Report all lines in the records that hold the string "RPBE".

━━━ STORED DATA ━━━

ML estimates for known or invented materials:

ML-r2SCAN with HSE06 band edges run on LiCuO in I4/mmm, interstitial Ni (remark: further charges may be stable) finished: transition level above valence band (+1/0) = 0.77 eV
ML-HSE06 run on alumina in Pbam, Y(O) (remark: further charges may be stable) finished: transition level above valence band (+1/0) = 5.20 eV
ML-HSE06 run on MgBeO2 in P63mc, F on O's site (remark: further charges may be stable) finished: transition level above valence band (+1/0) = 6.07 eV
ML-HSE06 run on W2O3(PO4)2 in Pnma, interstitial H (remark: further charges may be stable) finished: transition level above valence band (+1/0) = 3.20 eV
ML-r2SCAN with HSE06 band edges run on ordered ZnSe0.2S0.8 in I-4m2, S(i) (remark: further charges may be stable) finished: transition level above valence band (+1/0) = 0.53 eV
ML-r2SCAN with HSE06 band edges run on scandium vanadate in Cmcm, Ga(Sc) (remark: further charges may be stable) finished: transition level above valence band (+1/0) = 0.85 eV
ML-r2SCAN+rVV10 with HSE06 band edges run on Ba4CrS8Ti in P21, P(Cr) (remark: further charges may be stable) finished: transition level above valence band (+1/0) = 1.09 eV
ML-DD-RSH-CAM run on Ba2S7Ta2 in Imma, Ta(Ba) (remark: further charges may be stable) finished: transition level above valence band (+1/0) = 1.29 eV
ML-DD-RSH-CAM run on Bi2S3 in C2/m, S on Bi's site (remark: further charges may be stable) finished: transition level above valence band (+1/0) = 0.83 eV
ML-r2SCAN with HSE06 band edges run on MgO4Sc2 in Fd-3m, Cl(O) (remark: further charges may be stable) finished: transition level above valence band (+1/0) = 5.23 eV
ML-r2SCAN with HSE06 band edges run on CaN2Ti in Pna21, N(Ti) (remark: further charges may be stable) finished: transition level above valence band (+1/0) = 1.51 eV
ML-DD-RSH-CAM run on Ge3HfO8 in P1, P(Ge) (remark: further charges may be stable) finished: transition level above valence band (+1/0) = 6.58 eV
ML-HSE06 run on BaSb2O6 in P-31m, W on Sb's site (remark: further charges may be stable) finished: transition level above valence band (+1/0) = 3.59 eV
ML-HSE06 run on Ga7AlP8 in F-43m, interstitial Ga (remark: further charges may be stable) finished: transition level above valence band (+1/0) = 2.25 eV
ML-r2SCAN with HSE06 band edges run on melilite-type Ba2Ge2O7Zn, Sn(Zn) (remark: further charges may be stable) finished: transition level above valence band (+1/0) = 3.31 eV
ML-r2SCAN with HSE06 band edges run on carbon dioxide in R-3m, V(C) (remark: further charges may be stable) finished: transition level above valence band (+1/0) = 1.81 eV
β-Al1.25In0.5Ga0.25O3/β-(In0.125Ga0.875)2O3 interface on a (001) β-AlIn0.25Ga0.75O3 substrate
functional: an ML model of a dielectric-dependent hybrid with spin–orbit coupling
remark: this method failed a lab check
ΔEc (second layer relative to the first layer): -0.58 eV

SrSnO3/CaHf0.25Ti0.75O3 interface on a (001) LaAl0.75Ga0.25O3 substrate
functional: an ML model of a dielectric-dependent hybrid with spin–orbit coupling
remark: this method failed a lab check
ΔEc (second layer relative to the first layer): -0.14 eV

Estimates from a network trained on simulations for known or invented materials

With ML-r2SCAN+rVV10, we obtain for amorphous TaC (atomic ratio Ta:C = 62:38, density 2.433 g/cm³) (remark: a learned potential made the glass) an energy of formation of -0.17 eV per atom.
With ML-r2SCAN+rVV10, we obtain for amorphous Hf26.4Al4.9Lu3.5O65.3 (remark: a learned potential made the glass) an energy of formation of -3.68 eV per atom.
With ML-r2SCAN+rVV10, we obtain for amorphous SiAsSbSe (atomic ratio Si:As:Sb:Se = 14:25:31:30) (remark: a learned potential made the glass) an energy of formation of -0.07 eV per atom.
With ML-r2SCAN+rVV10, we obtain for amorphous Ge29.1Zn6.4O64.5 (remark: a learned potential made the glass) an energy of formation of -1.69 eV per atom.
Task: estimate the ML-DFT-r2SCAN result for a dilute solid solution of gold in calcium metal (P6_3/mmc, #194).
Answer: enthalpy of solution from the pure element -0.93 eV

Q: What does ML-DFT-r2SCAN give for CrSi/ZnSe(110)?
A: The interfacial energy γ is 1.90 J m-2.

Q: What does ML-DFT-HSE06 give for Na2Hf(OH)6 (R-3, #148)?
A: The estimated bandgap energy is 6.48 eV.

Task: estimate the ML-DFT-r2SCAN result for Ce2Al4Ga6FeNiIr4 (R3m, #160).
Answer: estimated bandgap energy 0.00 eV

Q: What does ML-DFT-r2SCAN give for Y5U2Sb2Te5 (R-3m)?
A: The electron-phonon resistivity at 300 K is 57 μΩ-cm.

Q: What does ML-RPBE give for a (112) slab of Ca2Ni3GaSi4 (P-4m2, #115)?
A: The RPBE adsorption energy of OH is -0.98 eV.

Q: What does ML-r2SCAN+rVV10 give for a (10-10) slab of Zr5RuPb3 (P6_3/mcm, #193)?
A: The γ_surf is 1.28 J m-2.

Task: estimate the ML-DFT-r2SCAN result for a (21-30) slab of Mg6P (P6_3/m, #176).
Answer: work function 3.51 eV

Q: What does an ML model of a dielectric-dependent hybrid+SOC give for the PbSnO3/LaGaO3 heterojunction on Sr0.5Pb0.5Hf0.5Sn0.5O3(001) (remark: this method failed a lab check)?
A: The ΔEv (PbSnO3 relative to LaGaO3) is 0.51 eV.

Q: What does ML-r2SCAN+rVV10 give for Tl6P5H12Br3N10O6 (P21/c)?
A: The E_form is -0.84 eV atom⁻¹.

Task: estimate the ML-DFT-r2SCAN result for Ti3VZnO8 (Cm, #8).
Answer: orientation-averaged linear expansion coefficient α(300 K) 6.3 ×10⁻⁶ K⁻¹

Task: estimate the ML-r2SCAN on a learned potential's paths result for Cu migration by the vacancy mechanism in SrZnCu4Se2O8 (C2/c) (charge: 1, path: the easiest).
Answer: activation energy for migration 0.79 eV

Task: estimate the ML-DFT-r2SCAN result for beryllium orthosilicate (I-42m, #121).
Answer: ion-clamped dielectric constant (r²SCAN) 2.80

Task: estimate the ML-DFT-HSE06 result for CsTlP2S6 (Imm2).
Answer: estimated bandgap energy 3.00 eV

Task: estimate the ML-DFT-r2SCAN result for a (120) slab of Gd3MgSi (Cmmm, #65).
Answer: work function 3.30 eV

Task: estimate the ML-DFT-r2SCAN result for Co3SiSnRu3 (Cm, #8).
Answer: E_form -0.04 eV atom⁻¹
Formula, Space group, System, Theory, Remark, Result
K0.5Na0.5Ta0.5Nb0.5O3/K0.5Na0.5Ta0.25Nb0.75O3 on GdScO3(001), -, -, an ML model of a dielectric-dependent hybrid + SOC, this method failed a lab check, hole barrier from K0.5Na0.5Ta0.5Nb0.5O3 into K0.5Na0.5Ta0.25Nb0.75O3 -0.04 eV
BaMg2N2, P-3m1, "(01-13) surface, from the bulk band edges", ML-HSE06, -, IP 2.89 eV
TiO2(101) (I4_1/amd) with a LiBr(110) (Fm-3m) overlayer, -, -, ML-r2SCAN+rVV10 with HSE06 band edges, -, hole barrier from LiBr into TiO2 1.40 eV
HoAgSe2, P4_12_12, -, ML-r²SCAN, 4f levels left out, estimated electronic band gap 1.71 eV
Pb2ZrTiO6(110) (I4mm) [perovskite (100)] with a ScN(100) (Fm-3m) overlayer, -, -, ML-r2SCAN+rVV10 with HSE06 band edges, -, hole barrier from ScN into Pb2ZrTiO6 1.38 eV
Au3Sb, P6_3/mmc, (10-10) surface, ML-r2SCAN+rVV10, -, workfunction 4.82 eV
"a-Ti-Ta-Sr-Zr-O-N (cation ratio Ti:Ta:Sr:Zr = 35:29:25:11, N/(N+O) = 0.5)", -, -, ML-r2SCAN+rVV10, a learned potential made the glass, E 108 GPa
Ca2ZrOs2, I4/mmm, -, ML-r²SCAN, -, ħω_p 2.91 eV
C8H4ClN2OTl, P21/c, -, ML-r2SCAN+rVV10, -, estimated electronic band gap 2.41 eV
BaZnS2, Pnma, -, ML-HSE06, -, high-frequency dielectric constant ε_∞ 5.04
MoIrPt7, Fmm2, -, ML-r²SCAN, -, formation energy -0.14 eV/atom
Sb2XeF14, P-1, -, ML-r2SCAN+rVV10, -, formation energy -1.97 eV/atom
PdGa, Pm-3m, "gallium–palladium anti-site defect pair, charge: 0", ML-r²SCAN, -, ΔE for site exchange of a nearby atom pair 1.42 eV
interface of GaSb with AlGaSb (Al fraction 0.4375) on a (001) InAs substrate, -, -, ML-HSE06 + SOC, this method failed a lab check, electron barrier from GaSb into Al0.4375Ga0.5625Sb 0.33 eV
amorphous Si57In16Ag4Se23, -, -, ML-r2SCAN with HSE06's shift, a learned potential made the glass; this method failed a lab check, estimated Tauc gap 0.82 eV
Cs2CoTe2, Ibam, -, ML-r2SCAN+rVV10, without LO-TO splitting, ω_max(Γ) 196 cm⁻¹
Properties predicted by machine learning for real and hypothetical materials (not simulated directly)

Q: What does ML-r2SCAN+rVV10 give for a bilayer of Ta$_{2}$Cl$_{2}$O$_{7}$F$_{2}$ (remark: this method failed a lab check)?
A: The work of separation is 0.361 J/m².

Q: What does ML-r2SCAN+rVV10 give for bilayer HfGaTe (remark: this method failed a lab check)?
A: The work of separation is 0.413 J/m².

Task: estimate the ML-r2SCAN+rVV10 result for a bilayer of NbRuTe$_{4}$ (remark: this method failed a lab check).
Answer: work of separation 0.372 J/m²

Task: estimate the ML-r2SCAN+rVV10 result for bilayer RhSe (remark: this method failed a lab check).
Answer: work of separation 0.541 J/m²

ML estimates for materials that may not exist.

We ran ML-r²SCAN on Mg2ZnSe4 [I41/amd] (calculated at 300 K) and found that its isochoric heat capacity is 1.71 MJ/(m³ K). When Rb4In2S5 [P-1] is calculated with ML-HSE06, the estimated band gap with spin-orbit coupling is 3.14 eV.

Output of a DFT surrogate for possibly hypothetical materials

[ML-r2SCAN] B₂MgMn₃ [P6₄22, No. 181]: electron-phonon resistivity at 300 K = 62 uOhm cm
[ML-r2SCAN] AlCu₆Ga [P6̄m2, No. 187]: electron-phonon resistivity at 300 K = 5.2 uOhm cm
[ML-r2SCAN] AgAuHg [P3m1]: electron-phonon resistivity at 300 K = 8.0 uOhm cm
[ML-PBEsol with spin–orbit coupling] Al₂Sn₂Th₃ [Cmcm, No. 63]: electron-phonon resistivity at 300 K = 71 uOhm cm
[ML-r2SCAN] C₅Ta₆ [C2/m, No. 12]: electron-phonon resistivity at 300 K = 27.7 uOhm cm
[ML-PBEsol] Fe4Pd5 [P63/mcm]: electron-phonon resistivity at 300 K = 6.1 uOhm cm
[ML-r2SCAN] MnFeTe4 [P2/m]: electron-phonon resistivity at 300 K = 75 uOhm cm
[ML-r2SCAN] MgCu [Pm-3m]: electron-phonon resistivity at 300 K = 3.68 uOhm cm
[ML-r2SCAN] Al₃Ga₄Pd [R3, No. 146]: electron-phonon resistivity at 300 K = 19.0 uOhm cm
[ML-PBEsol with spin–orbit coupling] B₁₁Nb₇Ti₃W [I4/mmm, No. 139]: electron-phonon resistivity at 300 K = 15.5 uOhm cm
[ML-r2SCAN] AgAs₈Cu₇Sc₁₆ [Pmmn, No. 59]: electron-phonon resistivity at 300 K = 86 uOhm cm
[ML-r2SCAN] AsAuHfSi [P4/nmm, No. 129]: electron-phonon resistivity at 300 K = 22.1 uOhm cm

IrBi₄CsCl₄F₁₃ (P1̄), at a temperature of 300 K by ML-DFT (r2SCAN) -> κ$_L$ 0.78 W/(m K)
C$_{12}$H$_{10}$MnN$_2$O$_6$ (#15), calculated at 300 K by ML-DFT (r2SCAN) -> κ$_L$ 2.10 W/(m K)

According to ML-r²SCAN+U, CrAuSbO6 in P4_2nm, no. 102 (at 300 K) has a median free path (heat carriers) of 55 nm. According to ML-r²SCAN+U, CrRb3O3 in P2_1/c, no. 14 (at 300 K) has a median free path (heat carriers) of 8 nm. According to ML-r²SCAN, ZnNa2Ge2O6 in Fdd2, no. 43 (at 300 K) has a median free path (heat carriers) of 21 nm. At the ML-r²SCAN+rVV10 level, As2Se5 in C2/c, no. 15 (at 300 K) shows a median free path (heat carriers) of 5 nm. At the ML-r²SCAN level, Pb4Lu2O7 in P21 (at 300 K) shows a median free path (heat carriers) of 30 nm. According to ML-r²SCAN, K3NaTa4O8 in P21/m (at 300 K) has a median free path (heat carriers) of 37 nm. According to ML-r²SCAN+rVV10, Hg7MgTe8 in F-43m, no. 216 (at 300 K) has a median free path (heat carriers) of 12 nm. At the ML-r²SCAN level, AuGaBeSe4 in I-4, no. 82 (at 300 K) shows a median free path (heat carriers) of 56 nm. According to ML-r²SCAN, V2Cr2MgO8 in Imm2, no. 44 (at 300 K) has a median free path (heat carriers) of 69 nm. At the ML-r²SCAN level, Ag3Sc15Se16S8 in F-43m, no. 216 (at 300 K) shows a median free path (heat carriers) of 41 nm. According to ML-r²SCAN+U, Mn3OF5 in C2/m, no. 12 (at 300 K) has a median free path (heat carriers) of 14 nm. According to ML-r²SCAN+rVV10, NdTeBr in P2_1/c, no. 14 (at 300 K) has a median free path (heat carriers) of 14 nm. According to ML-r²SCAN+rVV10, Ga2MnTe3O in P1, no. 1 (at 300 K) has a median free path (heat carriers) of 55 nm. According to ML-r²SCAN+U, PbNiSe2O6 in Cmc2_1, no. 36 (at 300 K) has a median free path (heat carriers) of 6 nm. At the ML-r²SCAN+rVV10 level, GaZnAgS3 in Cm, no. 8 (at 300 K) shows a median free path (heat carriers) of 52 nm. At the ML-r²SCAN level, Sr2Sn3O8 in P63mc (at 300 K) shows a median free path (heat carriers) of 39 nm.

ML estimates for real and hypothetical materials.

Task: estimate the ML-r2SCAN result for AsLa2Rh4Sn3 (P-4m2).
Answer: elastic anisotropy (universal index) 0.194

Q: What does ML-r2SCAN+rVV10 give for a neutral Se vacancy in Ba7AgIn5Se15 (P31c)?
A: The ΔM_tot per vacancy is 0.000 μB.

Q: What does ML-r2SCAN give for CaF6H2Hf (P-4)?
A: The predicted electronic band gap Eg with SOC included is 7.22 eV.

Task: estimate the ML-r2SCAN result for B2Ga2GeRh5 (P4/mbm).
Answer: lowest principal unscreened plasma frequency 2.24 eV

Q: What does ML-r2SCAN give for Al3S15Sb4Sm3 (P21/m)?
A: The vibrational free energy F_vib at T = 298 K is -10 meV per atom.

Task: estimate the ML-r2SCAN result for GaGeP (R-3).
Answer: C11 151 GPa

Task: estimate the ML-r2SCAN+rVV10 result for Ce2NaSe4Tl (I4/mmm) (at 300 kelvin).
Answer: lattice thermal conductivity κl in the c direction 1.27 W/(m·K)

Task: estimate the ML-r2SCAN result for HfZr2TiGa2 (P4mm).
Answer: C33 211 GPa

Q: What does ML-r2SCAN give for ScGdIn4 (Immm)?
A: The CIE L* is 79.9.

Q: What does ML-r2SCAN+rVV10 give for Ag2MgSnSeS3 (Cm)?
A: The K/G is 4.03.

Task: estimate the ML-HSE06 result for Al2H18N2O12Se10 (C2).
Answer: predicted minimum vertical gap between the valence and conduction bands 3.54 eV

Q: What does ML-r2SCAN+rVV10 give for BaYSn6Bi5 (P4/nmm)?
A: The ωp,max is 4.60 eV.

Q: What does ML-r2SCAN give for Ag2InTe3 (Cc)?
A: The CIE L* is 53.7.

Task: estimate the ML-r2SCAN+rVV10 shifted to the HSE06 gap result for Ag2Ba2S5Th (C2/m).
Answer: birefringence value (Δn) at λ = 589 nm 0.120

Q: What does ML-r2SCAN give for CFe4Sn9Ti (P42/nmc)?
A: The ε2 at 2 eV excluding the intraband (Drude) term is 28.8.

Task: estimate the ML-r2SCAN result for Tm2NiAuC (P4/mmm).
Answer: best-axis ρλ 9.0 ×10⁻¹⁶ Ω m²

# Machine-learning estimates for known or invented materials

Crystal; Symmetry; Case; Method; Remark; Result
Ag3Cr in contact with a-ZrO2; -; -; ML-r2SCAN; "a learned potential made the glass; this method failed a lab check"; effective work function 4.02 eV
amorphous Ga40Se35S25; -; -; ML-r2SCAN+rVV10; a learned potential made the glass; tensile modulus 40.0 GPa
MgBeSn2As4; I-4; Sb on Sn's site; an ML model of the study of a defect (r2SCAN+rVV10, against HSE06's band edges); further charges may be stable; defect formation energy at mid-gap under the most favorable growth conditions 0.77 eV
VNi3–CdZnTe2 (001) interface; -; -; ML-r2SCAN with HSE06 band edges; this method failed a lab check; n-type barrier height 0.87 eV
Mn3Sn3Se2O16; P1, No. 1; -; ML-HSE06; -; estimated band gap 1.74 eV
R-3m SrSn2As2(0001) on I-43d Sc4C3(110), fit 2; -; -; ML-r2SCAN+rVV10 with HSE06 band edges; this method failed a lab check; n-type barrier height 0.78 eV
Rb2Y4Cu4Se9; C2/m, No. 12; (20-1) surface plane, from the bulk band edges; ML-r2SCAN; -; ionization potential (IP) 3.53 eV
copper containing dissolved bromine at 650 kelvin; -; -; ML-r2SCAN; -; free energy of grain boundary segregation -1.13 eV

## Pd3PtTe6 in P-62m
ML-r2SCAN+rVV10 results
electrical resistivity times electron MFP: 17.2 ×10⁻¹⁶ Ω m²

## Ti3WC in Cmcm, No. 63
ML-r²SCAN results
electrical resistivity times electron MFP: 14.2 ×10⁻¹⁶ Ω m²

## Ni4Rh7Ir in P-1, No. 2
ML-r²SCAN results
electrical resistivity times electron MFP: 8.2 ×10⁻¹⁶ Ω m²

## BaPd2Ge in I41/amd, No. 141
ML-r2SCAN+rVV10 results
electrical resistivity times electron MFP: 23.5 ×10⁻¹⁶ Ω m²

## Sr2GaCuSi3Pt in Amm2, No. 38
ML-r²SCAN results
electrical resistivity times electron MFP: 18.6 ×10⁻¹⁶ Ω m²

## SrRh2H2 in P-3m1, No. 164
ML-r²SCAN results
electrical resistivity times electron MFP: 15.0 ×10⁻¹⁶ Ω m²

## Al2Ag3B6 in Cmmm, No. 65
ML-r²SCAN results
electrical resistivity times electron MFP: 16.6 ×10⁻¹⁶ Ω m²

## Ti4Cu15Al in P4/mmm, No. 123
ML-r²SCAN results
electrical resistivity times electron MFP: 14.5 ×10⁻¹⁶ Ω m²

## YZnNb2 in Fm-3m, No. 225
ML-r²SCAN results
electrical resistivity times electron MFP: 11.1 ×10⁻¹⁶ Ω m²

## Mg11Ga10Ni6Ir4Pt in Cmmm, No. 65
ML-r²SCAN results
electrical resistivity times electron MFP: 16.4 ×10⁻¹⁶ Ω m²

## Ti2Co2In in Immm, No. 71
ML-r²SCAN results
electrical resistivity times electron MFP: 18.5 ×10⁻¹⁶ Ω m²

## Sr2CoIn2 in C2/m
ML-r²SCAN results
electrical resistivity times electron MFP: 34.3 ×10⁻¹⁶ Ω m²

Values estimated by a neural network for real and hypothetical materials (not simulated directly).

SrHfO3/K0.5Ag0.5SbO3 on K0.5Ag0.5SbO3(001) by an ML model of a dielectric-dependent hybrid + spin-orbit coupling (remark: this method failed a lab check) -> ΔEc (K0.5Ag0.5SbO3 relative to SrHfO3) -4.04 eV
La0.5Bi0.5Al0.25Sc0.75O3/KxNa1−xNbO3 (x = 0.5) interface, pseudomorphic on BaSn0.5Ge0.5O3(001) by an ML model of a dielectric-dependent hybrid + spin-orbit coupling (remark: this method failed a lab check) -> ΔEc (K0.5Na0.5NbO3 relative to La0.5Bi0.5Al0.25Sc0.75O3) -1.49 eV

━━━

* EXPECTED ANSWER
Q: What does ML-RPBE give for a (112) slab of Ca2Ni3GaSi4 (P-4m2, #115)?
A: The RPBE adsorption energy of OH is -0.98 eV.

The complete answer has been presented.